For each line in the records that contains "failed", make a copy.

***

# Properties predicted by machine learning for materials that may not exist (not simulated directly)

We ran ML-r2SCAN+rVV10 with HSE06 band edges on a film of cubic MgPd (110) on rhombohedral AlF3 (01-12) (remark: this method failed a lab check) and found that its electron barrier is 2.57 eV.
When the Si1−xGex (x = 0.40625)–Si1−xGex (x = 0.5) heterointerface on a (110) Si0.8125Ge0.1875 substrate is calculated with ML-HSE06+SOC (remark: this method failed a lab check), the hole barrier from the first layer into the second is -0.09 eV.
When amorphous Si61Al27Ni7P5 oxide is calculated with ML-DFT (r2SCAN) (remark: a learned potential made the glass), the static dielectric constant is 4.79.
When cubic BaNaZnSb2Au (space group Pm-3m) is calculated with ML-DFT (r2SCAN), the shear modulus is 20.5 GPa.
When Sn on As's site in ZnGa2SiAs4 (space group I-42m) is calculated with ML-r2SCAN with HSE06 band edges (remark: further charges may be stable), the transition level above valence band (0/-1) is 0.51 eV.
We ran ML-r2SCAN+rVV10 on monolayer SnO in contact with Cu3Au (111) and found that its unrelaxed work of separation is 1.19 J/m².
We ran ML-DFT (r2SCAN) on rhombohedral NiAu4 (space group R-3m) and found that its formation energy is 0.06 eV/atom.
When NaLiSb2 (space group C2/m) is calculated with ML-DFT (r2SCAN), the predicted band gap is 0.00 eV.
When diffusion of interstitial Rb in orthorhombic RbTh2Pt4AuS9 (space group Amm2) (ion charge: 1, path: the easiest) is calculated with ML-HSE06 on a learned potential's paths, the migration barrier is 0.67 eV.
We ran ML-DFT (r2SCAN) on C and La on each other's sites in La18Mg2Ti8C3O42 (space group R3m) (charge: 0) and found that its energy to exchange two nearby atoms is 5.65 eV.
We ran an ML model of the study of a defect (r2SCAN, against HSE06's band edges) on Ag_i in orthorhombic Hf2B2O7 (space group Pnma) (remark: further charges may be stable) and found that its defect's formation energy in mid-gap, under the growth that favours it is 4.85 eV.
When tetragonal KCu2Ni2S3 (space group P4mm) is calculated with ML-DFT (r2SCAN), the shear modulus is 25.7 GPa.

***

Result of this task
We ran ML-r2SCAN+rVV10 with HSE06 band edges on a film of cubic MgPd (110) on rhombohedral AlF3 (01-12) (remark: this method failed a lab check) and found that its electron barrier is 2.57 eV.
When the Si1−xGex (x = 0.40625)–Si1−xGex (x = 0.5) heterointerface on a (110) Si0.8125Ge0.1875 substrate is calculated with ML-HSE06+SOC (remark: this method failed a lab check), the hole barrier from the first layer into the second is -0.09 eV.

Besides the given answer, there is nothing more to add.